There is a line below that contains "Within r²SCAN+SOC, Ag2CrO2". Please reproduce it and all following lines exactly, through the final one.

* _Data block_

====

Calculated properties

TiCr3CuTe8 (R3m, #160) was studied in r2SCAN meta-GGA, where its net magnetic moment μ equals 0.63 μB per atom.
Within r²SCAN+SOC, Ag2CrO2 (P-3m1, #164) is found to have a net magnetic moment μ of 0.55 μB per atom.
Within DFT (PBEsol), Sc4Zr3TiCo8 (Pm-3m, #221) (remark: doubtful) is found to have a net magnetic moment μ of 0.08 μB per atom.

====

* _Exercise response_
Within r²SCAN+SOC, Ag2CrO2 (P-3m1, #164) is found to have a net magnetic moment μ of 0.55 μB per atom.
Within DFT (PBEsol), Sc4Zr3TiCo8 (Pm-3m, #221) (remark: doubtful) is found to have a net magnetic moment μ of 0.08 μB per atom.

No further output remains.